◆ **WORK TO BE COMPLETED**
Among the records below, the line containing "Pt 5.777 6.282 10.552" marks the start. Output it and all lines after it exactly.

Collected data entries
Relaxed structures from a DFT study of an adlayer of atomic I on Pt(111)

They can include metastable forms and reference structures, such as a clean host or a free molecule. Learned potentials proposed many of the starting structures, and made any amorphous part.

A slab (I10Pt76), relaxed in rev-vdW-DF2 with the first 38 atoms held:
86
Lattice="12.1874 0 0 -6.0937 10.5546 0 0 0 22.5" pbc="T T F"
Pt 0 0 6
Pt 4.811 0.555 6
Pt 9.622 1.111 6
Pt 2.245 1.667 6
Pt 7.056 2.222 6
Pt -0.321 2.777 6
Pt 4.49 3.333 6
Pt 9.301 3.889 6
Pt 1.924 4.444 6
Pt 6.735 5 6
Pt -0.641 5.555 6
Pt 4.169 6.111 6
Pt -3.207 6.666 6
Pt 1.604 7.222 6
Pt 6.414 7.777 6
Pt -0.962 8.333 6
Pt 3.849 8.888 6
Pt -3.528 9.444 6
Pt 1.283 9.999 6
Pt 3.207 0.37 8.283
Pt 8.018 0.926 8.283
Pt 0.641 1.481 8.283
Pt 5.452 2.037 8.283
Pt 10.263 2.592 8.283
Pt 2.886 3.148 8.283
Pt 7.697 3.703 8.283
Pt 0.321 4.259 8.283
Pt 5.132 4.814 8.283
Pt -2.245 5.37 8.283
Pt 2.566 5.925 8.283
Pt 7.377 6.481 8.283
Pt 0 7.036 8.283
Pt 4.811 7.592 8.283
Pt -2.566 8.147 8.283
Pt 2.245 8.703 8.283
Pt -5.132 9.258 8.283
Pt -0.321 9.814 8.283
Pt 4.49 10.369 8.283
Pt 3.855 1.858 10.508
Pt 8.678 2.418 10.538
Pt 1.288 2.968 10.499
Pt -1.29 4.068 10.525
Pt -1.607 6.881 10.512
Pt 3.181 7.397 10.549
Pt 5.455 9.078 10.544
Pt -1.914 9.649 10.549
Pt 1.607 0.149 10.585
Pt 6.444 0.718 10.55
Pt 11.24 1.279 10.57
Pt 6.1 3.523 10.553
Pt 3.535 4.641 10.601
Pt 8.33 5.172 10.562
Pt 0.951 5.748 10.551
Pt 5.778 6.282 10.552
Pt -4.179 7.949 10.582
Pt 0.642 8.514 10.64
Pt 2.892 10.165 10.579
Pt 4.808 0.572 12.815
Pt 9.638 1.071 12.836
Pt 2.244 1.685 12.774
Pt 7.048 2.224 12.791
Pt -0.32 2.754 12.805
Pt -0.591 5.588 12.756
Pt -3.234 6.719 12.8
Pt 6.478 7.806 12.836
Pt 3.814 8.924 12.818
Pt 4.471 3.365 12.859
Pt 9.288 3.848 12.863
Pt 1.931 4.447 12.853
Pt 4.132 6.063 12.85
Pt -0.961 8.38 12.897
Pt -3.533 9.512 12.912
Pt 0.019 0.017 12.962
Pt 6.727 5.01 12.95
Pt 1.576 7.213 12.972
Pt 1.282 9.995 12.989
I 4.792 7.622 14.896
I -2.09 5.491 14.955
I 4.702 1.975 15.123
I 8.809 2.176 15.105
I 1.057 3.308 15.113
I -2.383 8.991 15.264
I 0.027 0.06 15.638
I 1.358 6.8 15.628
I 6.679 5.002 15.671
I 1.526 9.967 15.667

A slab (I10Pt76), relaxed in rev-vdW-DF2 with the first 38 atoms held:
86
Lattice="12.1874 0 0 -6.0937 10.5546 0 0 0 22.5" pbc="T T F"
Pt 0 0 6
Pt 4.811 0.555 6
Pt 9.622 1.111 6
Pt 2.245 1.667 6
Pt 7.056 2.222 6
Pt -0.321 2.777 6
Pt 4.49 3.333 6
Pt 9.301 3.889 6
Pt 1.924 4.444 6
Pt 6.735 5 6
Pt -0.641 5.555 6
Pt 4.169 6.111 6
Pt -3.207 6.666 6
Pt 1.604 7.222 6
Pt 6.414 7.777 6
Pt -0.962 8.333 6
Pt 3.849 8.888 6
Pt -3.528 9.444 6
Pt 1.283 9.999 6
Pt 3.207 0.37 8.283
Pt 8.018 0.926 8.283
Pt 0.641 1.481 8.283
Pt 5.452 2.037 8.283
Pt 10.263 2.592 8.283
Pt 2.886 3.148 8.283
Pt 7.697 3.703 8.283
Pt 0.321 4.259 8.283
Pt 5.132 4.814 8.283
Pt -2.245 5.37 8.283
Pt 2.566 5.925 8.283
Pt 7.377 6.481 8.283
Pt 0 7.036 8.283
Pt 4.811 7.592 8.283
Pt -2.566 8.147 8.283
Pt 2.245 8.703 8.283
Pt -5.132 9.258 8.283
Pt -0.321 9.814 8.283
Pt 4.49 10.369 8.283
Pt 6.422 0.701 10.536
Pt 11.228 1.271 10.534
Pt 3.839 1.841 10.529
Pt 8.636 2.39 10.518
Pt 1.281 2.947 10.525
Pt 6.104 3.541 10.53
Pt -1.278 4.074 10.501
Pt -1.599 6.868 10.505
Pt 3.202 7.401 10.544
Pt 3.551 4.634 10.576
Pt 8.343 5.2 10.553
Pt 0.986 5.726 10.569
Pt 5.795 6.305 10.551
Pt -4.172 7.988 10.599
Pt 0.667 8.5 10.619
Pt 5.459 9.087 10.557
Pt -1.921 9.635 10.595
Pt 2.897 10.168 10.615
Pt 1.606 0.176 10.652
Pt 4.798 0.48 12.829
Pt 9.585 1.078 12.844
Pt 7.106 2.229 12.765
Pt -0.321 2.774 12.769
Pt 4.479 3.365 12.799
Pt 9.274 3.945 12.763
Pt -0.615 5.522 12.788
Pt 4.162 6.05 12.827
Pt -3.208 6.704 12.836
Pt 6.5 7.825 12.842
Pt 2.221 1.637 12.884
Pt 1.914 4.419 12.857
Pt 6.759 5.029 12.929
Pt -0.929 8.303 12.863
Pt 3.799 8.918 12.854
Pt 12.156 0.027 12.989
Pt 1.616 7.159 12.983
Pt -3.503 9.467 13.025
Pt 1.265 9.968 12.972
I 5.432 2.031 14.89
I 4.842 7.571 14.885
I 9.894 2.705 15.007
I -1.634 6.604 15
I 1.889 3.083 15.171
I 7.032 5.066 15.619
I 1.355 10.071 15.607
I 11.867 0.174 15.684
I 1.7 6.627 15.677
I -3.263 9.452 15.651

A slab (I10Pt76), relaxed in rev-vdW-DF2 with the first 38 atoms held:
86
Lattice="12.1874 0 0 -6.0937 10.5546 0 0 0 22.5" pbc="T T F"
Pt 0 0 6
Pt 4.811 0.555 6
Pt 9.622 1.111 6
Pt 2.245 1.667 6
Pt 7.056 2.222 6
Pt -0.321 2.777 6
Pt 4.49 3.333 6
Pt 9.301 3.889 6
Pt 1.924 4.444 6
Pt 6.735 5 6
Pt -0.641 5.555 6
Pt 4.169 6.111 6
Pt -3.207 6.666 6
Pt 1.604 7.222 6
Pt 6.414 7.777 6
Pt -0.962 8.333 6
Pt 3.849 8.888 6
Pt -3.528 9.444 6
Pt 1.283 9.999 6
Pt 3.207 0.37 8.283
Pt 8.018 0.926 8.283
Pt 0.641 1.481 8.283
Pt 5.452 2.037 8.283
Pt 10.263 2.592 8.283
Pt 2.886 3.148 8.283
Pt 7.697 3.703 8.283
Pt 0.321 4.259 8.283
Pt 5.132 4.814 8.283
Pt -2.245 5.37 8.283
Pt 2.566 5.925 8.283
Pt 7.377 6.481 8.283
Pt 0 7.036 8.283
Pt 4.811 7.592 8.283
Pt -2.566 8.147 8.283
Pt 2.245 8.703 8.283
Pt -5.132 9.258 8.283
Pt -0.321 9.814 8.283
Pt 4.49 10.369 8.283
Pt 3.854 1.857 10.508
Pt 8.678 2.418 10.538
Pt 1.288 2.968 10.499
Pt -1.29 4.069 10.524
Pt -1.607 6.881 10.512
Pt 3.181 7.398 10.549
Pt 5.455 9.078 10.544
Pt -1.915 9.649 10.549
Pt 1.607 0.15 10.586
Pt 6.443 0.717 10.55
Pt 11.239 1.279 10.57
Pt 6.099 3.523 10.552
Pt 3.534 4.641 10.601
Pt 8.33 5.172 10.562
Pt 0.951 5.748 10.551
Pt 5.777 6.282 10.552
Pt -4.18 7.95 10.581
Pt 0.641 8.514 10.639
Pt 2.892 10.165 10.58
Pt 4.807 0.571 12.815
Pt 9.637 1.071 12.837
Pt 2.243 1.685 12.775
Pt 7.047 2.224 12.789
Pt -0.321 2.754 12.804
Pt -0.592 5.588 12.757
Pt 4.132 6.064 12.85
Pt -3.234 6.718 12.8
Pt 6.477 7.807 12.836
Pt 3.814 8.924 12.818
Pt 4.47 3.365 12.857
Pt 9.287 3.848 12.863
Pt 1.93 4.448 12.853
Pt 6.726 5.01 12.95
Pt -0.962 8.379 12.896
Pt -3.534 9.511 12.911
Pt 0.018 0.017 12.962
Pt 1.576 7.213 12.971
Pt 1.282 9.994 12.99
I 4.791 7.621 14.895
I -2.09 5.489 14.957
I 4.707 1.977 15.122
I 8.811 2.175 15.107
I 1.06 3.307 15.112
I -2.383 8.992 15.263
I 0.024 0.06 15.638
I 1.354 6.807 15.629
I 6.68 5.005 15.67
I 1.535 9.966 15.668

◆ **FINISHED TASK**
Pt 5.777 6.282 10.552
Pt -4.18 7.95 10.581
Pt 0.641 8.514 10.639
Pt 2.892 10.165 10.58
Pt 4.807 0.571 12.815
Pt 9.637 1.071 12.837
Pt 2.243 1.685 12.775
Pt 7.047 2.224 12.789
Pt -0.321 2.754 12.804
Pt -0.592 5.588 12.757
Pt 4.132 6.064 12.85
Pt -3.234 6.718 12.8
Pt 6.477 7.807 12.836
Pt 3.814 8.924 12.818
Pt 4.47 3.365 12.857
Pt 9.287 3.848 12.863
Pt 1.93 4.448 12.853
Pt 6.726 5.01 12.95
Pt -0.962 8.379 12.896
Pt -3.534 9.511 12.911
Pt 0.018 0.017 12.962
Pt 1.576 7.213 12.971
Pt 1.282 9.994 12.99
I 4.791 7.621 14.895
I -2.09 5.489 14.957
I 4.707 1.977 15.122
I 8.811 2.175 15.107
I 1.06 3.307 15.112
I -2.383 8.992 15.263
I 0.024 0.06 15.638
I 1.354 6.807 15.629
I 6.68 5.005 15.67
I 1.535 9.966 15.668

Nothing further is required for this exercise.